**Task to carry out:**
Could you copy every line of the data that contains "reacted"?

Data excerpts:
□ □ □ □ □ □ □
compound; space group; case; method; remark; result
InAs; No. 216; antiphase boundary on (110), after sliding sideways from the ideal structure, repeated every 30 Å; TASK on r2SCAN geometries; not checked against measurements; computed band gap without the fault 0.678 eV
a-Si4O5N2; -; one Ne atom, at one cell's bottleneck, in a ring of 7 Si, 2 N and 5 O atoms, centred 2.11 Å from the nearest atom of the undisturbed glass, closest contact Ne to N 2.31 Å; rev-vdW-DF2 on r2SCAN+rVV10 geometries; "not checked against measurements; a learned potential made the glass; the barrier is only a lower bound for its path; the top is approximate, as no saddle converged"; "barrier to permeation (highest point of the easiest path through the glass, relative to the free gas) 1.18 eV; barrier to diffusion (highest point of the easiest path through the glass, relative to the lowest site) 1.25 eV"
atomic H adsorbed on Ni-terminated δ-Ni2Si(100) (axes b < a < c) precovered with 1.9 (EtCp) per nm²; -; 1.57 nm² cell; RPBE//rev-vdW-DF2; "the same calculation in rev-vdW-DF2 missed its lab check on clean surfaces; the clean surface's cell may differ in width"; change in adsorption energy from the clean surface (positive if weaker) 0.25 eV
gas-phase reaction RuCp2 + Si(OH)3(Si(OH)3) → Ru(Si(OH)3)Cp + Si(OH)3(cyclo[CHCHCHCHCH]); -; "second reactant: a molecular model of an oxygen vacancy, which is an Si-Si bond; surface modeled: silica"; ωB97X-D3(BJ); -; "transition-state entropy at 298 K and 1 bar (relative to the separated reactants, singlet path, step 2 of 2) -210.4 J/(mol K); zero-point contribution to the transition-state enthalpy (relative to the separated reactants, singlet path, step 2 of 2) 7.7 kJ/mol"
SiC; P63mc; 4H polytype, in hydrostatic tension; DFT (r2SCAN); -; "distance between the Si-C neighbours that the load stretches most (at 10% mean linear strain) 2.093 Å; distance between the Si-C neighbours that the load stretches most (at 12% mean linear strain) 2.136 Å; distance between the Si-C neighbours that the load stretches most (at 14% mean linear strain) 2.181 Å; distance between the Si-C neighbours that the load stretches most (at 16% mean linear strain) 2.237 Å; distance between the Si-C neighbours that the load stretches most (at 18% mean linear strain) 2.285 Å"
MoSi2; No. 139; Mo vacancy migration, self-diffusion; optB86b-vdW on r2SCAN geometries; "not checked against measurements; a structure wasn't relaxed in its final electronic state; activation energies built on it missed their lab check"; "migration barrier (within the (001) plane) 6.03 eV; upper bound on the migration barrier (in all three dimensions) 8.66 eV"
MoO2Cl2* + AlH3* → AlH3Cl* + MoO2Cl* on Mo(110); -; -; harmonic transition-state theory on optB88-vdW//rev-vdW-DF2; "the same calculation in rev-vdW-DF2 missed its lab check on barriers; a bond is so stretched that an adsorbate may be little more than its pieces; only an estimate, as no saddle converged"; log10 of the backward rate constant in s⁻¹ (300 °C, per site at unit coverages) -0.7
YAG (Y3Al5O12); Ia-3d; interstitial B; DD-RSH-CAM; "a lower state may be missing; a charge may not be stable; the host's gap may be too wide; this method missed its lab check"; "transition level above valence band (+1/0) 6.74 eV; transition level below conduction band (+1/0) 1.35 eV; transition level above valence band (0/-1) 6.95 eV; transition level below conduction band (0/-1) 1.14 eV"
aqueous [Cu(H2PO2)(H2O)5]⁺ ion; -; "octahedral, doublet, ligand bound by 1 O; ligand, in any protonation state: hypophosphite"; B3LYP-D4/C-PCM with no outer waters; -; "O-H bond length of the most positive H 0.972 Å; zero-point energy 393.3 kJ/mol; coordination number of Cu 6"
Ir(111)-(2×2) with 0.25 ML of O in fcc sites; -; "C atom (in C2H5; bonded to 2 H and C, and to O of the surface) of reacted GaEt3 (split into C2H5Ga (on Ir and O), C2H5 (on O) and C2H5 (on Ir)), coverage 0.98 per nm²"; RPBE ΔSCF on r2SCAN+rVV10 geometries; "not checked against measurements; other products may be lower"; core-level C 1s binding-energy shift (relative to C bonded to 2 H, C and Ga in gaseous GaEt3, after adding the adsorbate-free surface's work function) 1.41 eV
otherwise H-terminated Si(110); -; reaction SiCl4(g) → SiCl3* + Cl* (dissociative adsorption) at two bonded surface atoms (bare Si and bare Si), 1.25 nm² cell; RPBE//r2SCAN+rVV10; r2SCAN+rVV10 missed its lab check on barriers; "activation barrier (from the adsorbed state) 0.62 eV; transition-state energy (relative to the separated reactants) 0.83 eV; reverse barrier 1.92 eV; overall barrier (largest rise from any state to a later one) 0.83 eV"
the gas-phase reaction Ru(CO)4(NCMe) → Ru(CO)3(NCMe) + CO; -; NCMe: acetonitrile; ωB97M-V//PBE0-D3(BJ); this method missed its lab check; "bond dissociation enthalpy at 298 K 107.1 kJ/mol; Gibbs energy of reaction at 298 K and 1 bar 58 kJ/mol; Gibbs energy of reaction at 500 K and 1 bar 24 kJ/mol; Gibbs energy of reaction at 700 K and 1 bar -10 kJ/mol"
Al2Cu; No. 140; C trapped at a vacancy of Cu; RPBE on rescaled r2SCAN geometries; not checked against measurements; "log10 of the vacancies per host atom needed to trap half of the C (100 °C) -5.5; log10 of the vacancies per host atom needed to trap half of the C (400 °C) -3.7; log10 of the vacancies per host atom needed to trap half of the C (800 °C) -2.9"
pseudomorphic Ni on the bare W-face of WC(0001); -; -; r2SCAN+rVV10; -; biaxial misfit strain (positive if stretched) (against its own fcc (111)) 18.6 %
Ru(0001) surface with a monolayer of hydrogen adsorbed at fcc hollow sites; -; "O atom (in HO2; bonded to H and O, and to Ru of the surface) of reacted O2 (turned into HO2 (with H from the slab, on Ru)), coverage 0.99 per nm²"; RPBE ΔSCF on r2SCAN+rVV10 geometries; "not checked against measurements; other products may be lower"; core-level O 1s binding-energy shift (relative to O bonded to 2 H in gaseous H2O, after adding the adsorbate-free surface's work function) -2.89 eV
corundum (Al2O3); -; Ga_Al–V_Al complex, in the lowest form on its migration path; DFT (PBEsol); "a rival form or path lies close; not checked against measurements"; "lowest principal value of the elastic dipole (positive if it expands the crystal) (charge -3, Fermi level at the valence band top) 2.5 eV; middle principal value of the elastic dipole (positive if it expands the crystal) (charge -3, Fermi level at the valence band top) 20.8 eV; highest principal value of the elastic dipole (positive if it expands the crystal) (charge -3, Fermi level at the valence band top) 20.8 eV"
□ □ □ □ □ □ □
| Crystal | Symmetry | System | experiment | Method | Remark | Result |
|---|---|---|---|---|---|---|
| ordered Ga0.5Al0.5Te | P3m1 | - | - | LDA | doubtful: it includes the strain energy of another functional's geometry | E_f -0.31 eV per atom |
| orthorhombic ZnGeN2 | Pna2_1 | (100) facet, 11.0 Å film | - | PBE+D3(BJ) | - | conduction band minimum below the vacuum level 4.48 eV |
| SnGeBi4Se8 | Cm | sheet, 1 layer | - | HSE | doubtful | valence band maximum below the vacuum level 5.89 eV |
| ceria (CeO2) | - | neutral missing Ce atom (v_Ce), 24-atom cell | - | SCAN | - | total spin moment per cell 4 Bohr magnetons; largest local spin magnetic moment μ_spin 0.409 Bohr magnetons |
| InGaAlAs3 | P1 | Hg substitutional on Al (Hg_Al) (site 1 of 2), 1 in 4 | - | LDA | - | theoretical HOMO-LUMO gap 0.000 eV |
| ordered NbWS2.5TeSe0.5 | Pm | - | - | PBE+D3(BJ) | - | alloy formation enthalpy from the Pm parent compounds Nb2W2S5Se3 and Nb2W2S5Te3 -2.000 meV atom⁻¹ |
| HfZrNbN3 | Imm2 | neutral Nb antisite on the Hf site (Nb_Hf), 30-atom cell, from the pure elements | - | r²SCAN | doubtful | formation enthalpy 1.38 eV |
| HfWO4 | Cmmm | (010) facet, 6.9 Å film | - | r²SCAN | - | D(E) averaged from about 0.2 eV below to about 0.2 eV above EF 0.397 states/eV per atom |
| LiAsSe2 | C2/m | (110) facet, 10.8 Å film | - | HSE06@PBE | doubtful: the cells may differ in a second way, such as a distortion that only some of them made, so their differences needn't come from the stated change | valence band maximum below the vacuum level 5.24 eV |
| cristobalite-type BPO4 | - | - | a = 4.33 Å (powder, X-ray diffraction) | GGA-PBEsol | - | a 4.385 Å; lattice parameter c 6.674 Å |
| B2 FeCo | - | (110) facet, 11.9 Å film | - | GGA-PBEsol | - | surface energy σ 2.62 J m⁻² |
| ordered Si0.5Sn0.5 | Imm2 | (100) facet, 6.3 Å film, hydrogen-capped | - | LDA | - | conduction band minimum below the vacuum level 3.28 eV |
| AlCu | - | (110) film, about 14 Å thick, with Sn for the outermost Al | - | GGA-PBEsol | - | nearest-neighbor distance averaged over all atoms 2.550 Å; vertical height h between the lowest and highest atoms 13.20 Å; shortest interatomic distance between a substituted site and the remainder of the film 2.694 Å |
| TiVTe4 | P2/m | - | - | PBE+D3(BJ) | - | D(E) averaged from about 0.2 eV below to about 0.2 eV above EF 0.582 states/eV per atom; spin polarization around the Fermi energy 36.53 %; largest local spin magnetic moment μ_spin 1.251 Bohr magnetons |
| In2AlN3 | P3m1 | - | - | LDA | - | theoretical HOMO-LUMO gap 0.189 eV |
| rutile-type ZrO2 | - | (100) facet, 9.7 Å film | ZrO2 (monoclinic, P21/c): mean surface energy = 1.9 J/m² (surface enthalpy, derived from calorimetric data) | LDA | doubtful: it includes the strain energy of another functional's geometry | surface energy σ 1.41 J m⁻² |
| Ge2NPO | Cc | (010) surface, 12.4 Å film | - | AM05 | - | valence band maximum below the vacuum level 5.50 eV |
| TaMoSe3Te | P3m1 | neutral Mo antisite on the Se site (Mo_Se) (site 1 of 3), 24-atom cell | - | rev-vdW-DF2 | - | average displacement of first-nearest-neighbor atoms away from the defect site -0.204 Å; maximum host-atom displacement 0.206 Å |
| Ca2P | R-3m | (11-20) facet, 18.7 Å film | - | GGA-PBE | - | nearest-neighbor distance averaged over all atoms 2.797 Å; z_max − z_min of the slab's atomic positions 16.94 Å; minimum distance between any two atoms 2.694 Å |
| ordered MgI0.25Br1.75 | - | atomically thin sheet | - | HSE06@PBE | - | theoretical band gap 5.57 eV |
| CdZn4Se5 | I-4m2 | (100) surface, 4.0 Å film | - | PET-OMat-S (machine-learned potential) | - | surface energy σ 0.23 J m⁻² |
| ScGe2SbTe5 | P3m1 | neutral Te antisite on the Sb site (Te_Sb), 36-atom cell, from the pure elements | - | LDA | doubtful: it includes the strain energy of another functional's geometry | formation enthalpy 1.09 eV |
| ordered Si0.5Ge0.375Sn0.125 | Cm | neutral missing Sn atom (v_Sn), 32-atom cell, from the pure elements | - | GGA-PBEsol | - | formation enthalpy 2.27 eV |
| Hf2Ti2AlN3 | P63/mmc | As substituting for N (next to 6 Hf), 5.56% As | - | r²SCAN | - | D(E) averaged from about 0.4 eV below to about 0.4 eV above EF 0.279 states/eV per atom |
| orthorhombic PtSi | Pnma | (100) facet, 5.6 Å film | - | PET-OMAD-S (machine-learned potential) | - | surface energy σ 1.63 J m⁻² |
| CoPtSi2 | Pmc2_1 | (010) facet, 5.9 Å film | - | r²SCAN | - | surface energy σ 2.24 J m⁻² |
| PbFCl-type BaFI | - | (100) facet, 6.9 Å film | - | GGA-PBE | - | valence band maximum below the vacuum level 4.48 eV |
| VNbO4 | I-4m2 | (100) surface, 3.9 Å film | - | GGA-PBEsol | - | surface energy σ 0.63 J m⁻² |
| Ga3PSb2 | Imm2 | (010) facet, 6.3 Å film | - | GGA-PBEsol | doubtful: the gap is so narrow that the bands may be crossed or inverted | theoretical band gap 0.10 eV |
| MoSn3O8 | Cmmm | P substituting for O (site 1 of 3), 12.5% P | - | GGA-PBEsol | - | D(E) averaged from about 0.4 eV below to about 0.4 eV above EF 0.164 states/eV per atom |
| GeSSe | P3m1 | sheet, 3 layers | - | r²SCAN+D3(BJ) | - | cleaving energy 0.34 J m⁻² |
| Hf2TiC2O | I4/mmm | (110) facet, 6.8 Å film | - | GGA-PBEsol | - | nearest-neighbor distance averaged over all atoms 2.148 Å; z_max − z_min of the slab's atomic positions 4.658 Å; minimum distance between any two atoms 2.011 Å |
□ □ □ □ □ □ □
**Solution to this task:**
Ir(111)-(2×2) with 0.25 ML of O in fcc sites; -; "C atom (in C2H5; bonded to 2 H and C, and to O of the surface) of reacted GaEt3 (split into C2H5Ga (on Ir and O), C2H5 (on O) and C2H5 (on Ir)), coverage 0.98 per nm²"; RPBE ΔSCF on r2SCAN+rVV10 geometries; "not checked against measurements; other products may be lower"; core-level C 1s binding-energy shift (relative to C bonded to 2 H, C and Ga in gaseous GaEt3, after adding the adsorbate-free surface's work function) 1.41 eV
Ru(0001) surface with a monolayer of hydrogen adsorbed at fcc hollow sites; -; "O atom (in HO2; bonded to H and O, and to Ru of the surface) of reacted O2 (turned into HO2 (with H from the slab, on Ru)), coverage 0.99 per nm²"; RPBE ΔSCF on r2SCAN+rVV10 geometries; "not checked against measurements; other products may be lower"; core-level O 1s binding-energy shift (relative to O bonded to 2 H in gaseous H2O, after adding the adsorbate-free surface's work function) -2.89 eV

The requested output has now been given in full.